PROBLEM – Locate each line of the material that contains "sodium", then return it.

GIVEN DATA –
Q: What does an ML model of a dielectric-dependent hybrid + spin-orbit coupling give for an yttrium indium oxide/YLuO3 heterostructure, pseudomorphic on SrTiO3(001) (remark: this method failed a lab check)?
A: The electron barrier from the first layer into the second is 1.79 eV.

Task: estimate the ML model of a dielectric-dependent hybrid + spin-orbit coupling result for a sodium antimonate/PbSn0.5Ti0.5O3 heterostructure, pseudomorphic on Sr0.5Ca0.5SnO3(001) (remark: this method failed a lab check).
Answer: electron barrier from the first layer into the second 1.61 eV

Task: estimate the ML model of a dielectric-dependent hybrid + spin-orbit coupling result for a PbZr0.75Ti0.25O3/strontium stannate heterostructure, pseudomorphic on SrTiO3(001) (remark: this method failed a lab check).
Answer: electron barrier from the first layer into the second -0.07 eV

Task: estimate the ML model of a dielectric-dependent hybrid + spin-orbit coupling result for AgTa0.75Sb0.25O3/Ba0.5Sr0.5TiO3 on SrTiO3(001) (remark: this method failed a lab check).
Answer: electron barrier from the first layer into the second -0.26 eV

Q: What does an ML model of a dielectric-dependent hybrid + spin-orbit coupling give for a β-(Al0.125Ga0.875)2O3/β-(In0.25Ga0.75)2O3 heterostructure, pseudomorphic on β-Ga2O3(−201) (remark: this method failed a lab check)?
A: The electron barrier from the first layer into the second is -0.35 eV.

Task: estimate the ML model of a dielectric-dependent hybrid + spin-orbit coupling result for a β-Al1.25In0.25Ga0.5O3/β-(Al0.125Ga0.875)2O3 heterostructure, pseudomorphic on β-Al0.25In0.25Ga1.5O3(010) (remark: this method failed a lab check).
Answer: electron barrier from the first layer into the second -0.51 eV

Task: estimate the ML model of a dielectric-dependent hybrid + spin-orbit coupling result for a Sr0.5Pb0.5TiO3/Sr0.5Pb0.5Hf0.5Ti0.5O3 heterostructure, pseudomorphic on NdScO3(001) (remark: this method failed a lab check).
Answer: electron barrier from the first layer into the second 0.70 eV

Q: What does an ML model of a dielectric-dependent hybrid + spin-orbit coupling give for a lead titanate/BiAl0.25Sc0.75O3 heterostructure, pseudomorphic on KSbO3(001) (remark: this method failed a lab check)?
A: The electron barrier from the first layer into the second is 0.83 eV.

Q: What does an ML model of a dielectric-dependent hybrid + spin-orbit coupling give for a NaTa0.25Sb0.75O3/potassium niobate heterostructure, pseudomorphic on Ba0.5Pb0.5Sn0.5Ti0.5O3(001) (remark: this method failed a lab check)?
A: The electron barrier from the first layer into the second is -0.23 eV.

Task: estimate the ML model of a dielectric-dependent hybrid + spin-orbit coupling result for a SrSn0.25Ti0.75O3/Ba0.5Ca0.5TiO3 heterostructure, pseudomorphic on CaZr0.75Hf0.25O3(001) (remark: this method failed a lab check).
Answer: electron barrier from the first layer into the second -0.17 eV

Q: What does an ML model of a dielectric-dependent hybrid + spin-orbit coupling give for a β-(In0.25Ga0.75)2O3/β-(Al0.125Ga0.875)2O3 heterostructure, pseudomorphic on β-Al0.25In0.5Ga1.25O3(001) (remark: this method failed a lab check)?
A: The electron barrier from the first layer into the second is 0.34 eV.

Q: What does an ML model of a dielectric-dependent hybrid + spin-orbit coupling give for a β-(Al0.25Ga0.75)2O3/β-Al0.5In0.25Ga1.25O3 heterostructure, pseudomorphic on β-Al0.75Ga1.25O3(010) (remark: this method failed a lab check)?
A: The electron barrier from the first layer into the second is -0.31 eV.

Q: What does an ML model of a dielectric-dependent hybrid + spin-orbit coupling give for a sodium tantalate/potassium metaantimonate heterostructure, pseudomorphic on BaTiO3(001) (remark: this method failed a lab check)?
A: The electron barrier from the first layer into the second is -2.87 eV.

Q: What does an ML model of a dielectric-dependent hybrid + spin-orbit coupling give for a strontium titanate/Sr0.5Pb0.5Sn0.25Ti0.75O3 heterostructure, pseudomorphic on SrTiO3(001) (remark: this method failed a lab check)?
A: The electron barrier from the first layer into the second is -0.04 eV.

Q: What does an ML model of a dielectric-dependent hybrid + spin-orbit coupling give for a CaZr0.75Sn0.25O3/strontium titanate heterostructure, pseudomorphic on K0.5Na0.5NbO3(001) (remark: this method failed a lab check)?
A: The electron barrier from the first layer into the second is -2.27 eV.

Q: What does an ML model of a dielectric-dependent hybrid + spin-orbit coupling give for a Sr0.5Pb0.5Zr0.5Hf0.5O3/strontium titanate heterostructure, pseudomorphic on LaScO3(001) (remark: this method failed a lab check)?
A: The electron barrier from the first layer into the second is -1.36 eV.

TASK RESPONSE –
Task: estimate the ML model of a dielectric-dependent hybrid + spin-orbit coupling result for a sodium antimonate/PbSn0.5Ti0.5O3 heterostructure, pseudomorphic on Sr0.5Ca0.5SnO3(001) (remark: this method failed a lab check).
Q: What does an ML model of a dielectric-dependent hybrid + spin-orbit coupling give for a sodium tantalate/potassium metaantimonate heterostructure, pseudomorphic on BaTiO3(001) (remark: this method failed a lab check)?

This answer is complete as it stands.